→ AIM OF THE TASK:
Nothing but the lines below between the line holding "A fitted model's" and the line holding "Calculations on a vacant Ag", inclusive, should appear in the answer, each set down exactly.

[Stored data entries]

>>>

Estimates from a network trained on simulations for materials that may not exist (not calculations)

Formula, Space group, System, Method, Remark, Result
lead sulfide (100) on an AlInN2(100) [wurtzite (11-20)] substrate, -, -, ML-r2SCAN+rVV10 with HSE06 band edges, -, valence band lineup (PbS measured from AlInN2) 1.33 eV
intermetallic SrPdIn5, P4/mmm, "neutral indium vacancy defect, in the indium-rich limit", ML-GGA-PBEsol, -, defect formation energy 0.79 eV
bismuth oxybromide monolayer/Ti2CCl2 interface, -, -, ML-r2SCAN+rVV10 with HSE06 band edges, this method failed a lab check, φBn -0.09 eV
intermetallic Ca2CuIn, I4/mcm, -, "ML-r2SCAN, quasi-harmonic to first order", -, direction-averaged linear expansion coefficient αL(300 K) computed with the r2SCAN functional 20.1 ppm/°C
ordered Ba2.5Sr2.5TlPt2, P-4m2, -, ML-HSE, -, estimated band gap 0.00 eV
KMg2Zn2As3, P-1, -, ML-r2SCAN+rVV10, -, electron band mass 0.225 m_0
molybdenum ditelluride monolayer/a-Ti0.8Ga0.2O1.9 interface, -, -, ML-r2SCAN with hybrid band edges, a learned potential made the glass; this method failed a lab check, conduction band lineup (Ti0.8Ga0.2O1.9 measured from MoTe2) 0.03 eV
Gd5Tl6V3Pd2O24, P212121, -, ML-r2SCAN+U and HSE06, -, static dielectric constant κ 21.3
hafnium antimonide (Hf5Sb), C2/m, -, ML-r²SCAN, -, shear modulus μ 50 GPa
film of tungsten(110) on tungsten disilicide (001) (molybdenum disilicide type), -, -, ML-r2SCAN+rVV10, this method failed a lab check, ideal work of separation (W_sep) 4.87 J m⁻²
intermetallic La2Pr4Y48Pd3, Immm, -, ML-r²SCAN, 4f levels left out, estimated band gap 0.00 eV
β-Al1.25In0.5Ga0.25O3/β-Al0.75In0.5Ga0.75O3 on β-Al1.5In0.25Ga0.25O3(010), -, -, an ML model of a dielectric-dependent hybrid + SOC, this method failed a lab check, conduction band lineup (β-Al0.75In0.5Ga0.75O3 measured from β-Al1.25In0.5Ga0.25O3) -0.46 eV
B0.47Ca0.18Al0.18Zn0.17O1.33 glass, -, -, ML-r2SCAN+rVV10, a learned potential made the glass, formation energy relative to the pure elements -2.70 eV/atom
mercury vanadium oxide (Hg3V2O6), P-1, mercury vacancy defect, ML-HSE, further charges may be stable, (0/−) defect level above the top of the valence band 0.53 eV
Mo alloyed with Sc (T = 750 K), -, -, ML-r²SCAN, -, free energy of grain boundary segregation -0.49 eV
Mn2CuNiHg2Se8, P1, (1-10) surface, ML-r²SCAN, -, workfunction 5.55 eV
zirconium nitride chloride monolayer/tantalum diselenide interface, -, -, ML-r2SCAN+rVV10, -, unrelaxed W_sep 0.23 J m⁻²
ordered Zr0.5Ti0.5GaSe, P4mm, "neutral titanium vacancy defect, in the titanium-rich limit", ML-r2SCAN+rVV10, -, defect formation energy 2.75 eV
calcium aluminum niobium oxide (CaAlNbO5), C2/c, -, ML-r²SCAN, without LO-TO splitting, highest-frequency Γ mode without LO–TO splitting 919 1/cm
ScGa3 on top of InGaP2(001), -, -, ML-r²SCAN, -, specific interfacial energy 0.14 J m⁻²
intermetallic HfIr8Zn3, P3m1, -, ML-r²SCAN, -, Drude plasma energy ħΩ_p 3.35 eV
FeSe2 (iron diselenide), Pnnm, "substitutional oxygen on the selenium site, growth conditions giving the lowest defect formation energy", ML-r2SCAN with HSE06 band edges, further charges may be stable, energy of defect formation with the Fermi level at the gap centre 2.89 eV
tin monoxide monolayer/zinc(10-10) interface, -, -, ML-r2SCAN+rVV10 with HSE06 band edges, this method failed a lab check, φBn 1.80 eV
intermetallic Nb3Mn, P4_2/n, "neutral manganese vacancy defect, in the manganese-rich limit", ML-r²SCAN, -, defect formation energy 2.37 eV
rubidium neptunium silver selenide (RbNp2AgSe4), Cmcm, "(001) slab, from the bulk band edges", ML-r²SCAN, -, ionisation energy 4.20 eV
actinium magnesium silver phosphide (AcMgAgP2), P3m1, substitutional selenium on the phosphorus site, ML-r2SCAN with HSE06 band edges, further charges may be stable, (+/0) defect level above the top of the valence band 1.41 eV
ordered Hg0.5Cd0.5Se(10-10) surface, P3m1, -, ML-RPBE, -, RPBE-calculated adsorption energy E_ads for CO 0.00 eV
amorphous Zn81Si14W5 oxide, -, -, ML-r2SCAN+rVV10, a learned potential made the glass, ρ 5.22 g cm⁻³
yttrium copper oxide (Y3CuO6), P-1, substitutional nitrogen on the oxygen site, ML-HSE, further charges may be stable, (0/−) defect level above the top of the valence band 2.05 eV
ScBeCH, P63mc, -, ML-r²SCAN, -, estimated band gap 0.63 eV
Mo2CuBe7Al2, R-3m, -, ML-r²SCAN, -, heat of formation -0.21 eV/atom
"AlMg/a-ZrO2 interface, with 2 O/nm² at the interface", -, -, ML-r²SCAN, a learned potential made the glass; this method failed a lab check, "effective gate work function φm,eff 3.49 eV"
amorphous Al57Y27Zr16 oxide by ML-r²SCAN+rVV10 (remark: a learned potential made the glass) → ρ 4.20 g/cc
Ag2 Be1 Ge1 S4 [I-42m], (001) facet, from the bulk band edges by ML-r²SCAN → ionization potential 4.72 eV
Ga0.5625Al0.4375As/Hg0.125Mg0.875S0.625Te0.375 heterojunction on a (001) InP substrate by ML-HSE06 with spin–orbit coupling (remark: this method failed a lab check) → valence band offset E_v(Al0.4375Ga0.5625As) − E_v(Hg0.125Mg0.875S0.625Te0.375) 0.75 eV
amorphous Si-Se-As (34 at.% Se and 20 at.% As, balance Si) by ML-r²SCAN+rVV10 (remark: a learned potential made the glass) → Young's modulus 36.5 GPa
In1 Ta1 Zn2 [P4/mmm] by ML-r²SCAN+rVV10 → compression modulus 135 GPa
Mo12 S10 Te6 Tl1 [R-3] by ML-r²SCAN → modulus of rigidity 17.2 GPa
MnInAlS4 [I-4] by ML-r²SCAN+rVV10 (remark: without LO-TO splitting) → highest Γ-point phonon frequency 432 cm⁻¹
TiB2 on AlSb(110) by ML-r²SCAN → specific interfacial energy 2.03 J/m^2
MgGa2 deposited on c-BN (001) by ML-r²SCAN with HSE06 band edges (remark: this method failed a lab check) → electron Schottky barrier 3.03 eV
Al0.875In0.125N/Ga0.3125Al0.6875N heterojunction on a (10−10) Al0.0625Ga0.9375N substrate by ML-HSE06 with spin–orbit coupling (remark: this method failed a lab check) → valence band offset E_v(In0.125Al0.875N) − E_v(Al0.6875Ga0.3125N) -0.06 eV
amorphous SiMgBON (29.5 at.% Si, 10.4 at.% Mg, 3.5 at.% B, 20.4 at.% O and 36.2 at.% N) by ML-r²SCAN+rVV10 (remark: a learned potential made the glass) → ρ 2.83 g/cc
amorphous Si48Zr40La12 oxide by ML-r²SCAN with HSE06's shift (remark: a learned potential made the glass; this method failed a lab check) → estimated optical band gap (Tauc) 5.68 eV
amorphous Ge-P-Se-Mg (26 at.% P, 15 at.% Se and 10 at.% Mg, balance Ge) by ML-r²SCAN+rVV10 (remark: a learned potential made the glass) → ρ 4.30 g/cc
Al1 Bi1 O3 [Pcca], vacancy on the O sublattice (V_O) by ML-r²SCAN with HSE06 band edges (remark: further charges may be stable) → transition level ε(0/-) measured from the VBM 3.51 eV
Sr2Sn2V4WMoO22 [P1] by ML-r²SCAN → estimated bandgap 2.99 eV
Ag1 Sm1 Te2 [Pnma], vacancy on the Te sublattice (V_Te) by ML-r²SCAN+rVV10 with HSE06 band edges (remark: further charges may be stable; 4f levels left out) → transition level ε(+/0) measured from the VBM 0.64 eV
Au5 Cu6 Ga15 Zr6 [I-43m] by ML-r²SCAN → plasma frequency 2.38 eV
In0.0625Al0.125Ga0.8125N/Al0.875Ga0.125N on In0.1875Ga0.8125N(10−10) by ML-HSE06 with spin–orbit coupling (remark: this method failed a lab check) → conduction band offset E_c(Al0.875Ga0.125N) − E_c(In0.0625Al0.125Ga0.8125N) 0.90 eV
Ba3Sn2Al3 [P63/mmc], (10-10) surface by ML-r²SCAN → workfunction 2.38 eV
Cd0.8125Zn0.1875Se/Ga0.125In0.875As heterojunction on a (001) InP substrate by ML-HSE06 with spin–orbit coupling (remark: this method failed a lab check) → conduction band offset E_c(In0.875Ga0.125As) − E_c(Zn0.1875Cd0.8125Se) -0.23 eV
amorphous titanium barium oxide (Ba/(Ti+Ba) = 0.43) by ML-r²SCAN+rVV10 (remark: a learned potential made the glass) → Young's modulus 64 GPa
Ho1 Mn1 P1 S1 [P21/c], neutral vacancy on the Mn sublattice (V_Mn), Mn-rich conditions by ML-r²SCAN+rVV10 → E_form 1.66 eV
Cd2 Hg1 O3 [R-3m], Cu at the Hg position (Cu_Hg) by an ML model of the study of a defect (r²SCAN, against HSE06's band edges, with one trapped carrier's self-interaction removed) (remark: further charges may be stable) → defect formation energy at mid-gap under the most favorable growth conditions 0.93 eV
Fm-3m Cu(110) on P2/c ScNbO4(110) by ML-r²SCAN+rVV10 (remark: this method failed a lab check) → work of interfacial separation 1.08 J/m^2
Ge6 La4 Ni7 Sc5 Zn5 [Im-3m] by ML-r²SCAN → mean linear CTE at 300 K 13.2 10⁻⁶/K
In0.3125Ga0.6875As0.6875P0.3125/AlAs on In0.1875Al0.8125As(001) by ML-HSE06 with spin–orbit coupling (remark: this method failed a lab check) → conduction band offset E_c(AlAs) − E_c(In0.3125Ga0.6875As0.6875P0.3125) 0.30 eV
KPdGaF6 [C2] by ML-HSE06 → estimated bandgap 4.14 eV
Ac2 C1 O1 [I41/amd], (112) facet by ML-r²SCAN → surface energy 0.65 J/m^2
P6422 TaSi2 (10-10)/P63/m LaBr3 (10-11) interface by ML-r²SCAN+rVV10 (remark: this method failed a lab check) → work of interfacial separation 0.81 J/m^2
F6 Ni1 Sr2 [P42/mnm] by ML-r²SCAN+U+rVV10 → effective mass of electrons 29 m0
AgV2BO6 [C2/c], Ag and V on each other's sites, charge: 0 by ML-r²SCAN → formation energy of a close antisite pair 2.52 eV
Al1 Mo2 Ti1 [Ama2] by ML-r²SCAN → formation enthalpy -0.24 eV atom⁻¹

<<<
>>>

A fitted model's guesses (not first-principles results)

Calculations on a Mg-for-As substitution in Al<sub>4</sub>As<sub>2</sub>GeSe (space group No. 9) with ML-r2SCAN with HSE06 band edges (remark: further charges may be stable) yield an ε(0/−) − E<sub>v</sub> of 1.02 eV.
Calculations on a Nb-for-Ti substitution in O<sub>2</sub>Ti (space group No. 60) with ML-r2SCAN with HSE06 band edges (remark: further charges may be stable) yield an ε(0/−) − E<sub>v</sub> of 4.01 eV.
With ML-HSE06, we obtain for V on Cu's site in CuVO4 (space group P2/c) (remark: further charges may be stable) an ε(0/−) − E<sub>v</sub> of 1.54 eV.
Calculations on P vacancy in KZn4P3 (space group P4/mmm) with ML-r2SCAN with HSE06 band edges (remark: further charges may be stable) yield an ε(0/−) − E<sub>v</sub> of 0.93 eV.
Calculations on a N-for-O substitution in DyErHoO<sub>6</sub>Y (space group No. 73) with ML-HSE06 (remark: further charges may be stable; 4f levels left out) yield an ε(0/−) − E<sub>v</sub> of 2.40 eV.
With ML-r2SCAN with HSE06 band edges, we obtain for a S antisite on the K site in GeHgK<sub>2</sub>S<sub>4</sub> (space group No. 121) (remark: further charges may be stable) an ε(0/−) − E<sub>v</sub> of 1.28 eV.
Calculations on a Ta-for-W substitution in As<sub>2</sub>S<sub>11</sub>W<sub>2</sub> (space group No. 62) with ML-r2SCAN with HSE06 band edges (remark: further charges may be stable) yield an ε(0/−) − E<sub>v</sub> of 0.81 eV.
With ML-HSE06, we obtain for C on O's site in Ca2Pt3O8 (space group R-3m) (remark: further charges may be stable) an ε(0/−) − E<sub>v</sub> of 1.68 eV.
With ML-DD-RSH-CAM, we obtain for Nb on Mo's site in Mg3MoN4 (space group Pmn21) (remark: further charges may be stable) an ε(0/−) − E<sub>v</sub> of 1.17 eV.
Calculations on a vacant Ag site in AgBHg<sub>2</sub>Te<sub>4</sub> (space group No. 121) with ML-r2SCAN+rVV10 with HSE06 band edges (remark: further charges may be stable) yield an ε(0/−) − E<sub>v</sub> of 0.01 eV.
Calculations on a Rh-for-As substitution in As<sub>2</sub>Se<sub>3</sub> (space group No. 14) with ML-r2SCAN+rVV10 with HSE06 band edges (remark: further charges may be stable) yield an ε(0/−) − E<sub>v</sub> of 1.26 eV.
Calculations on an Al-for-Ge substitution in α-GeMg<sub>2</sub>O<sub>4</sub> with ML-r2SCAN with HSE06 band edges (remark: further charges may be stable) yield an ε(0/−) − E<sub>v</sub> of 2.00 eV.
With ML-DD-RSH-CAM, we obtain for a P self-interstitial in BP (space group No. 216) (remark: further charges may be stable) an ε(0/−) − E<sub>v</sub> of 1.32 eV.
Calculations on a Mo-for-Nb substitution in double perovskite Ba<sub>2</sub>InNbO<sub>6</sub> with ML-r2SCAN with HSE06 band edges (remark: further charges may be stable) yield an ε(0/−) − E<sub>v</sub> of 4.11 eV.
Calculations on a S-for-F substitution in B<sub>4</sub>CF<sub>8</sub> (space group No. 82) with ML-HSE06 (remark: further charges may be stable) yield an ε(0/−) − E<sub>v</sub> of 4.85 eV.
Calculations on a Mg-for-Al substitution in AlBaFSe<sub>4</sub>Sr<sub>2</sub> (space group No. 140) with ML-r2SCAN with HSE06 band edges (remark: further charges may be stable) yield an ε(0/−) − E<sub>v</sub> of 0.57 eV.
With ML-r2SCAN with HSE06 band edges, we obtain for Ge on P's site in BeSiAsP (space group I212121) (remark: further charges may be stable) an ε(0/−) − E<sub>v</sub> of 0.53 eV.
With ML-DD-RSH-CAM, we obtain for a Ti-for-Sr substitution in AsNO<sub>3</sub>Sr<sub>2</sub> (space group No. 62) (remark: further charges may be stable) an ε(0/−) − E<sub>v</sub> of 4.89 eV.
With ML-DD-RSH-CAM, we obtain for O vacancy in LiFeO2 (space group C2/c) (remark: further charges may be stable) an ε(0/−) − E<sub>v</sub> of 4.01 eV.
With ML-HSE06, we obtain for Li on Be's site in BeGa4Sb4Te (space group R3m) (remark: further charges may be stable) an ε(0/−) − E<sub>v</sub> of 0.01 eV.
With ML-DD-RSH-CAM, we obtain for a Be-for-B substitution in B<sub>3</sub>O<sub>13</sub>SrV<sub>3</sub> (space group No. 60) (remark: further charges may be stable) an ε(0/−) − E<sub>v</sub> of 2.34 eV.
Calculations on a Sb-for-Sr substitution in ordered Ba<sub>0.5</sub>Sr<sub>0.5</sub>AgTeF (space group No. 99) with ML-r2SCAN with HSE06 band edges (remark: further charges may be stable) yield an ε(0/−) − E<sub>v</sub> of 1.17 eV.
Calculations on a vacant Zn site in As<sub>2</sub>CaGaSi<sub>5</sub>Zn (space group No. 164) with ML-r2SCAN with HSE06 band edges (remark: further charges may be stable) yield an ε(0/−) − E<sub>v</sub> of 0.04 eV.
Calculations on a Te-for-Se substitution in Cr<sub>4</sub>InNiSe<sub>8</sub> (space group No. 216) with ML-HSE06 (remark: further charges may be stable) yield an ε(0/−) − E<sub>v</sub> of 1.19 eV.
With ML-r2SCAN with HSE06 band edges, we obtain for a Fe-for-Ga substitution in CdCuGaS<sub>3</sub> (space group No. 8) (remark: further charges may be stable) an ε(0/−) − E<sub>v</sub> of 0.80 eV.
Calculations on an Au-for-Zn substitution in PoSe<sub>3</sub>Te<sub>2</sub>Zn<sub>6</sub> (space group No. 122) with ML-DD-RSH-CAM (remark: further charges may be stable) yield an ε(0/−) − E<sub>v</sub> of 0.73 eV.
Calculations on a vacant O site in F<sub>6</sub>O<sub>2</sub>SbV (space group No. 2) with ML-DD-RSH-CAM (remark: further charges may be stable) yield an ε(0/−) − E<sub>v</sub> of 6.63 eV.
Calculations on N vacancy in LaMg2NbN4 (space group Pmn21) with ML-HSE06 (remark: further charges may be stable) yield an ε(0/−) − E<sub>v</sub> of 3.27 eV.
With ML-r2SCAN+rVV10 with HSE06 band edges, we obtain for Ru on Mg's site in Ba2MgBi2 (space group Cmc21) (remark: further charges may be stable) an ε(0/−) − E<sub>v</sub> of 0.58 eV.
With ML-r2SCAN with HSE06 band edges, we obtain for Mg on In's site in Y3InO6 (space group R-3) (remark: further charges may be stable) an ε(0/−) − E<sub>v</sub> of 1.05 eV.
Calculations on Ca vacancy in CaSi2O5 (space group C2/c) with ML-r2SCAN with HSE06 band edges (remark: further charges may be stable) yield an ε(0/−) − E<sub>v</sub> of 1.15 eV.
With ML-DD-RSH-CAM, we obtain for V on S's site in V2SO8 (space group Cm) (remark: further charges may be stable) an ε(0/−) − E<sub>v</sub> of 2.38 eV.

<<<

→ RESPONSE FOR THIS EXERCISE:
A fitted model's guesses (not first-principles results)

Calculations on a Mg-for-As substitution in Al<sub>4</sub>As<sub>2</sub>GeSe (space group No. 9) with ML-r2SCAN with HSE06 band edges (remark: further charges may be stable) yield an ε(0/−) − E<sub>v</sub> of 1.02 eV.
Calculations on a Nb-for-Ti substitution in O<sub>2</sub>Ti (space group No. 60) with ML-r2SCAN with HSE06 band edges (remark: further charges may be stable) yield an ε(0/−) − E<sub>v</sub> of 4.01 eV.
With ML-HSE06, we obtain for V on Cu's site in CuVO4 (space group P2/c) (remark: further charges may be stable) an ε(0/−) − E<sub>v</sub> of 1.54 eV.
Calculations on P vacancy in KZn4P3 (space group P4/mmm) with ML-r2SCAN with HSE06 band edges (remark: further charges may be stable) yield an ε(0/−) − E<sub>v</sub> of 0.93 eV.
Calculations on a N-for-O substitution in DyErHoO<sub>6</sub>Y (space group No. 73) with ML-HSE06 (remark: further charges may be stable; 4f levels left out) yield an ε(0/−) − E<sub>v</sub> of 2.40 eV.
With ML-r2SCAN with HSE06 band edges, we obtain for a S antisite on the K site in GeHgK<sub>2</sub>S<sub>4</sub> (space group No. 121) (remark: further charges may be stable) an ε(0/−) − E<sub>v</sub> of 1.28 eV.
Calculations on a Ta-for-W substitution in As<sub>2</sub>S<sub>11</sub>W<sub>2</sub> (space group No. 62) with ML-r2SCAN with HSE06 band edges (remark: further charges may be stable) yield an ε(0/−) − E<sub>v</sub> of 0.81 eV.
With ML-HSE06, we obtain for C on O's site in Ca2Pt3O8 (space group R-3m) (remark: further charges may be stable) an ε(0/−) − E<sub>v</sub> of 1.68 eV.
With ML-DD-RSH-CAM, we obtain for Nb on Mo's site in Mg3MoN4 (space group Pmn21) (remark: further charges may be stable) an ε(0/−) − E<sub>v</sub> of 1.17 eV.
Calculations on a vacant Ag site in AgBHg<sub>2</sub>Te<sub>4</sub> (space group No. 121) with ML-r2SCAN+rVV10 with HSE06 band edges (remark: further charges may be stable) yield an ε(0/−) − E<sub>v</sub> of 0.01 eV.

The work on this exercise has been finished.